> **WHAT THE EXERCISE ASKS**
Among the entries below, take the line with "film of a-Sc2Ge2O7" and the line with "amorphous Ti0.7Nb0.3O2.15 on", and output them and every line between them exactly, with nothing else.

> **Saved data entries**
+ + + + +

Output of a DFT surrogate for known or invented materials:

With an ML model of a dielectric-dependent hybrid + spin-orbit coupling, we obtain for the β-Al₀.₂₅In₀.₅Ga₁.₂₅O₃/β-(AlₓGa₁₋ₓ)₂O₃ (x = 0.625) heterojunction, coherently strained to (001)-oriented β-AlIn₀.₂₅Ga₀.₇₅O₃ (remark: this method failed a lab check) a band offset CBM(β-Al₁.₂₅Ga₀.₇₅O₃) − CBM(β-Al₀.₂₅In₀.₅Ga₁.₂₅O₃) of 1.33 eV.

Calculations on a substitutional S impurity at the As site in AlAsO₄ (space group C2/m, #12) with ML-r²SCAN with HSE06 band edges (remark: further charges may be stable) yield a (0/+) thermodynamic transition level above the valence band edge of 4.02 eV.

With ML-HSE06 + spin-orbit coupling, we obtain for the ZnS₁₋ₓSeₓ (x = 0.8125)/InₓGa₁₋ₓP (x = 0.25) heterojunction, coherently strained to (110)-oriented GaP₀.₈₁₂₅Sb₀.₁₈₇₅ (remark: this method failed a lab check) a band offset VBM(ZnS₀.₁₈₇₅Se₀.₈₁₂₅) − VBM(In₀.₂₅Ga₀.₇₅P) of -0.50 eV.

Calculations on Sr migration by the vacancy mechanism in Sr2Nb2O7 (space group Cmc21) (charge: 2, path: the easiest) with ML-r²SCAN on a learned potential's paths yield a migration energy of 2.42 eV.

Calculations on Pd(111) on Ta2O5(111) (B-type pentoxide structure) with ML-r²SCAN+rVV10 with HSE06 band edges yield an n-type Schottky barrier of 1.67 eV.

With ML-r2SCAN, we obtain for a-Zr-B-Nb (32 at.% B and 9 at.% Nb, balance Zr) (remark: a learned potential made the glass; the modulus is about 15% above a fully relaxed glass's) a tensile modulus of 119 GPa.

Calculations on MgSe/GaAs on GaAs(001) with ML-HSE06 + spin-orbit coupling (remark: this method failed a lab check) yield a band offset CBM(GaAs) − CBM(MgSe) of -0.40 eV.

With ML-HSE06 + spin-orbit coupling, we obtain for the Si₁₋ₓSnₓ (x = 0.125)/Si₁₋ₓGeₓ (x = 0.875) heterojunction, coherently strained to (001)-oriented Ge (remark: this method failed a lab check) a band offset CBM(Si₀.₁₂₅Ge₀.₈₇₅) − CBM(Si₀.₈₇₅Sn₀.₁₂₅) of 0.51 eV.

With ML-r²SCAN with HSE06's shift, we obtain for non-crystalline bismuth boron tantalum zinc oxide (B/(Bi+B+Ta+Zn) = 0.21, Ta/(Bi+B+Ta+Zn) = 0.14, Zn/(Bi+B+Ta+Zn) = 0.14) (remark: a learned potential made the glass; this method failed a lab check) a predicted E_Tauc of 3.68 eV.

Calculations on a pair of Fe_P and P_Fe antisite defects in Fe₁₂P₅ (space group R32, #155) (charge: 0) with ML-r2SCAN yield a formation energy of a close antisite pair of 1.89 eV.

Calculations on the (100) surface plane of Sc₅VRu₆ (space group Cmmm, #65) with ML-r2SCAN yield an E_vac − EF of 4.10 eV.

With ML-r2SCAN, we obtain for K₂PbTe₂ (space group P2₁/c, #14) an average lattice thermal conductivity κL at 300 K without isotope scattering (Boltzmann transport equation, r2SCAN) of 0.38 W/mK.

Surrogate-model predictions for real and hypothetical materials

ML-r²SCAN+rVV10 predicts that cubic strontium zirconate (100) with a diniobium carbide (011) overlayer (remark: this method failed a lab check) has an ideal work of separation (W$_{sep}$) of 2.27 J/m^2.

+ + + + +

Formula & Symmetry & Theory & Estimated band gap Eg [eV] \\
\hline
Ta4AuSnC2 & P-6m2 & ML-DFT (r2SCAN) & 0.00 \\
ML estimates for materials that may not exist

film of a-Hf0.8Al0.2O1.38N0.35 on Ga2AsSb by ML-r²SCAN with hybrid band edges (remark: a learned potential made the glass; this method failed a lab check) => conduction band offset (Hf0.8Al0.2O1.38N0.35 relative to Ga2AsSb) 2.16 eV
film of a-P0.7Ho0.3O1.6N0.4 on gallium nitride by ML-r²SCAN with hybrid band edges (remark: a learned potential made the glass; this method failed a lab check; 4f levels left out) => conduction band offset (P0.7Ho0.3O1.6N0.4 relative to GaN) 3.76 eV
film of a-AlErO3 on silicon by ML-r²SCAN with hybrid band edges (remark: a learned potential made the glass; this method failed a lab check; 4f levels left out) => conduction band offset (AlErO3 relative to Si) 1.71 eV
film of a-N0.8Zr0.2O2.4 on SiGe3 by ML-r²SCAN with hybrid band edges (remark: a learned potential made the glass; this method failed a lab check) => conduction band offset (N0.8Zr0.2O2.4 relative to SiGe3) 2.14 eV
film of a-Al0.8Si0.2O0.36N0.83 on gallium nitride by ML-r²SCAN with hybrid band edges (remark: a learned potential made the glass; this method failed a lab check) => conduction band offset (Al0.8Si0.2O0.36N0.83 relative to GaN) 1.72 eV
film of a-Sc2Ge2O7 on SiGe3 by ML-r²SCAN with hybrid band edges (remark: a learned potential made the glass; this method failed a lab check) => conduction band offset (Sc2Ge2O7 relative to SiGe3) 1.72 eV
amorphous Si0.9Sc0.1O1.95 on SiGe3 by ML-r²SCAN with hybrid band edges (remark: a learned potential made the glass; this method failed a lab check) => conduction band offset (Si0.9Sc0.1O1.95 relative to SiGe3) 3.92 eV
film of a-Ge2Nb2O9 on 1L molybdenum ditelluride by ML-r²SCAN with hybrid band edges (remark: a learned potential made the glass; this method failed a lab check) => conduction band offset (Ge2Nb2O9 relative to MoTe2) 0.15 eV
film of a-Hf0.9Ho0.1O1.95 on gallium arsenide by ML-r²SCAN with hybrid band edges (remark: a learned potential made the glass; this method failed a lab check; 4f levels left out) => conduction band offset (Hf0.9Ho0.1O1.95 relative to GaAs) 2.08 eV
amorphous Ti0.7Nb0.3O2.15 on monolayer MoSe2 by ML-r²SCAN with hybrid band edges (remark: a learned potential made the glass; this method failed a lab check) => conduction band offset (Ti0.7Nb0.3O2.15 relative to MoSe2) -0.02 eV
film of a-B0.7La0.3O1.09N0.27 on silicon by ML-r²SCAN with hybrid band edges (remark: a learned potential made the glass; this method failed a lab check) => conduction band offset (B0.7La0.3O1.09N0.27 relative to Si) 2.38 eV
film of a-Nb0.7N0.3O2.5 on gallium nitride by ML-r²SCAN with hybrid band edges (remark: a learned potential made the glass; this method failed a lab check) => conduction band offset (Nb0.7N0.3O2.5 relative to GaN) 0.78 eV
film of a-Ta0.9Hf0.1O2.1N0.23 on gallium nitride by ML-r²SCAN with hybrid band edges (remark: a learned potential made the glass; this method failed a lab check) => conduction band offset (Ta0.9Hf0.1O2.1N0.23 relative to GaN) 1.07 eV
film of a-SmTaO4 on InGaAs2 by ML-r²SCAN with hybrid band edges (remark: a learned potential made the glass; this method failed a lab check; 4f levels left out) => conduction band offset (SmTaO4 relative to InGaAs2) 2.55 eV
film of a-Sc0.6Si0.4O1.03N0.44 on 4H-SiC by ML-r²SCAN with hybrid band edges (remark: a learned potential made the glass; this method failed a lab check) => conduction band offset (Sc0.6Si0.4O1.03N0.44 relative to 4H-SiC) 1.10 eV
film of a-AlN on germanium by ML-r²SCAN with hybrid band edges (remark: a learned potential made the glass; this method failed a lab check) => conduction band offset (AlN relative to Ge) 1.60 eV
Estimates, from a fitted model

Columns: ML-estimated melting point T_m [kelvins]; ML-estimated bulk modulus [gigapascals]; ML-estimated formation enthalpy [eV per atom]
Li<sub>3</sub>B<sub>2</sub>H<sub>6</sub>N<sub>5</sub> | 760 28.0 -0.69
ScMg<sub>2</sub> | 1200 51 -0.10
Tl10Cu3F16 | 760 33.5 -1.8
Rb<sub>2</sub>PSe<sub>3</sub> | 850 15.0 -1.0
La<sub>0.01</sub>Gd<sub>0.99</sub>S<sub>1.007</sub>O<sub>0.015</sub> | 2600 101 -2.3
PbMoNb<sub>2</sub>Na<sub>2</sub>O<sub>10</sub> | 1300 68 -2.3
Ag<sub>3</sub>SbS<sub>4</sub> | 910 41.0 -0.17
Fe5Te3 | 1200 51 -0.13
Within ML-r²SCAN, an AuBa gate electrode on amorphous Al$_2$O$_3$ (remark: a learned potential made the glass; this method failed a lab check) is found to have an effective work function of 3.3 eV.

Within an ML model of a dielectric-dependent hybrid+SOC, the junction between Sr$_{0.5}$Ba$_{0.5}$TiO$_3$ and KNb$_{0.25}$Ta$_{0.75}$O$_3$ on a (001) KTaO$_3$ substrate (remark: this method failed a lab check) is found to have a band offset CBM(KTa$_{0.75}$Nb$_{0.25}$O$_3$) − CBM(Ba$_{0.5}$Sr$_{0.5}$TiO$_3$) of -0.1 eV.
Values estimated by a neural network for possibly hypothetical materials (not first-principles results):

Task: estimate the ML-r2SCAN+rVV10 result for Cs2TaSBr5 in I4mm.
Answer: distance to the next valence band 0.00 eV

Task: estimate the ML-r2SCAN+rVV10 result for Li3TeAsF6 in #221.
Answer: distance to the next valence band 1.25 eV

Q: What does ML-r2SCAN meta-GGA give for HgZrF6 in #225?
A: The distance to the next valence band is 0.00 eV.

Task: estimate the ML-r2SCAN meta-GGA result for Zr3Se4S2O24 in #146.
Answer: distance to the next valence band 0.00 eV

+ + + + +

> **RESULT**
film of a-Sc2Ge2O7 on SiGe3 by ML-r²SCAN with hybrid band edges (remark: a learned potential made the glass; this method failed a lab check) => conduction band offset (Sc2Ge2O7 relative to SiGe3) 1.72 eV
amorphous Si0.9Sc0.1O1.95 on SiGe3 by ML-r²SCAN with hybrid band edges (remark: a learned potential made the glass; this method failed a lab check) => conduction band offset (Si0.9Sc0.1O1.95 relative to SiGe3) 3.92 eV
film of a-Ge2Nb2O9 on 1L molybdenum ditelluride by ML-r²SCAN with hybrid band edges (remark: a learned potential made the glass; this method failed a lab check) => conduction band offset (Ge2Nb2O9 relative to MoTe2) 0.15 eV
film of a-Hf0.9Ho0.1O1.95 on gallium arsenide by ML-r²SCAN with hybrid band edges (remark: a learned potential made the glass; this method failed a lab check; 4f levels left out) => conduction band offset (Hf0.9Ho0.1O1.95 relative to GaAs) 2.08 eV
amorphous Ti0.7Nb0.3O2.15 on monolayer MoSe2 by ML-r²SCAN with hybrid band edges (remark: a learned potential made the glass; this method failed a lab check) => conduction band offset (Ti0.7Nb0.3O2.15 relative to MoSe2) -0.02 eV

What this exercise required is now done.